REQUIRED ACTION:
When you reach the line containing "11. Ca3PbH2 (Cmcm), (110)" in the records below, start copying exactly, and stop once you have copied the line containing "20. BaScAuS3 (P2_1/m), (010)".
↓
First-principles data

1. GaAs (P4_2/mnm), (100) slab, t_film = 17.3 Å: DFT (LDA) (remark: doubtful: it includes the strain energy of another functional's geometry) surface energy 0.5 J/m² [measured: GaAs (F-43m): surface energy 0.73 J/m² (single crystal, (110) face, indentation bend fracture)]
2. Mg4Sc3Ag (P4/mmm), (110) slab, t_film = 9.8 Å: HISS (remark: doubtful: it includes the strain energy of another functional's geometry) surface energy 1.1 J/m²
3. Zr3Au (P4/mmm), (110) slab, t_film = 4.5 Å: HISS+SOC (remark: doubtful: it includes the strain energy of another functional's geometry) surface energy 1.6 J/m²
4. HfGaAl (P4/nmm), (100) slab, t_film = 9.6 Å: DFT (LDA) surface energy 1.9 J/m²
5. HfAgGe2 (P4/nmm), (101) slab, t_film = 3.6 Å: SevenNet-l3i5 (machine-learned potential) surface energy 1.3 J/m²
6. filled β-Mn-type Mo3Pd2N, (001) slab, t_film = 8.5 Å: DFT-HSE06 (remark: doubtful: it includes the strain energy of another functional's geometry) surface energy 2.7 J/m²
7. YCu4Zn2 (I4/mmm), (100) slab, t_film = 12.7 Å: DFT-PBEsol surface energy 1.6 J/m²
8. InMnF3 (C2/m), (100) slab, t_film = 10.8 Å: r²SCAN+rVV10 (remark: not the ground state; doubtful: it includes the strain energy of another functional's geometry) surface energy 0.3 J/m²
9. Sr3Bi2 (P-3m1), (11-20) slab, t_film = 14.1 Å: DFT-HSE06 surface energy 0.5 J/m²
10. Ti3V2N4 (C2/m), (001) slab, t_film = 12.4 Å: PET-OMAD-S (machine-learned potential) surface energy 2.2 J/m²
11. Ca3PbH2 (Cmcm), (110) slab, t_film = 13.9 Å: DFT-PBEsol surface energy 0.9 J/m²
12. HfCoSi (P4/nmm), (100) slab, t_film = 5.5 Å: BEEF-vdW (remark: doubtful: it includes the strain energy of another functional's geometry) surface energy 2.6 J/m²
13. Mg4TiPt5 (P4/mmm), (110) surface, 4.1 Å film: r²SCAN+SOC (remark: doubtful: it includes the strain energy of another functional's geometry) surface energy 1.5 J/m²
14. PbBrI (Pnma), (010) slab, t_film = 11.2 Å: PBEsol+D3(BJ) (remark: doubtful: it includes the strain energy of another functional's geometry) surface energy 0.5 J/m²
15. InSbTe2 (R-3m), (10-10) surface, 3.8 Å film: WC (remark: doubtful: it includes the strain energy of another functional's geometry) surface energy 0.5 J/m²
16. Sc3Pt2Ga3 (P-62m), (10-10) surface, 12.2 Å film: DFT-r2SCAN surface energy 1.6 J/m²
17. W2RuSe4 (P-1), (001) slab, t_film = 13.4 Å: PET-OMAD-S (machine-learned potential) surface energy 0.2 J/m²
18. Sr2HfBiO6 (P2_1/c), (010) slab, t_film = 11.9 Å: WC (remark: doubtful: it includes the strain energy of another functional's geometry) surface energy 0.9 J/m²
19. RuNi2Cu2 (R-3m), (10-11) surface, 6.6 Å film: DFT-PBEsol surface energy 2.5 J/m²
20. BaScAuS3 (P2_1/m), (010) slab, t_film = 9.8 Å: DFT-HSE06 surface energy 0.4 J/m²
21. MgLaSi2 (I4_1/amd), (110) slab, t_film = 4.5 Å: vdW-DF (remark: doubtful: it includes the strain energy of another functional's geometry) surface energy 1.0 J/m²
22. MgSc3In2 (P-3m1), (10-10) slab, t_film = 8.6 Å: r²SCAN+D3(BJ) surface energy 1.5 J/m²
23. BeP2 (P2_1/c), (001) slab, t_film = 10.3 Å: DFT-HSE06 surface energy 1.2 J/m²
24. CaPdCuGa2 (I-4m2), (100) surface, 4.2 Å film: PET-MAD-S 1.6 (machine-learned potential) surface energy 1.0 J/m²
↑
↓
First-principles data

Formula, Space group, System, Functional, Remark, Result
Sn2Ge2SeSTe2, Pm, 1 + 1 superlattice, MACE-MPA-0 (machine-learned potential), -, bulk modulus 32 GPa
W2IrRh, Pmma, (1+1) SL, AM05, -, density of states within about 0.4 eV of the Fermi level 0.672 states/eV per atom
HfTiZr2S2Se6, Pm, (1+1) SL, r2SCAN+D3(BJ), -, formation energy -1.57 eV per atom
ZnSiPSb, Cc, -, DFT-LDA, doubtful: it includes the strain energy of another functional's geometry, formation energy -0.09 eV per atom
↑
RESPONSE TO THIS EXERCISE:
11. Ca3PbH2 (Cmcm), (110) slab, t_film = 13.9 Å: DFT-PBEsol surface energy 0.9 J/m²
12. HfCoSi (P4/nmm), (100) slab, t_film = 5.5 Å: BEEF-vdW (remark: doubtful: it includes the strain energy of another functional's geometry) surface energy 2.6 J/m²
13. Mg4TiPt5 (P4/mmm), (110) surface, 4.1 Å film: r²SCAN+SOC (remark: doubtful: it includes the strain energy of another functional's geometry) surface energy 1.5 J/m²
14. PbBrI (Pnma), (010) slab, t_film = 11.2 Å: PBEsol+D3(BJ) (remark: doubtful: it includes the strain energy of another functional's geometry) surface energy 0.5 J/m²
15. InSbTe2 (R-3m), (10-10) surface, 3.8 Å film: WC (remark: doubtful: it includes the strain energy of another functional's geometry) surface energy 0.5 J/m²
16. Sc3Pt2Ga3 (P-62m), (10-10) surface, 12.2 Å film: DFT-r2SCAN surface energy 1.6 J/m²
17. W2RuSe4 (P-1), (001) slab, t_film = 13.4 Å: PET-OMAD-S (machine-learned potential) surface energy 0.2 J/m²
18. Sr2HfBiO6 (P2_1/c), (010) slab, t_film = 11.9 Å: WC (remark: doubtful: it includes the strain energy of another functional's geometry) surface energy 0.9 J/m²
19. RuNi2Cu2 (R-3m), (10-11) surface, 6.6 Å film: DFT-PBEsol surface energy 2.5 J/m²
20. BaScAuS3 (P2_1/m), (010) slab, t_film = 9.8 Å: DFT-HSE06 surface energy 0.4 J/m²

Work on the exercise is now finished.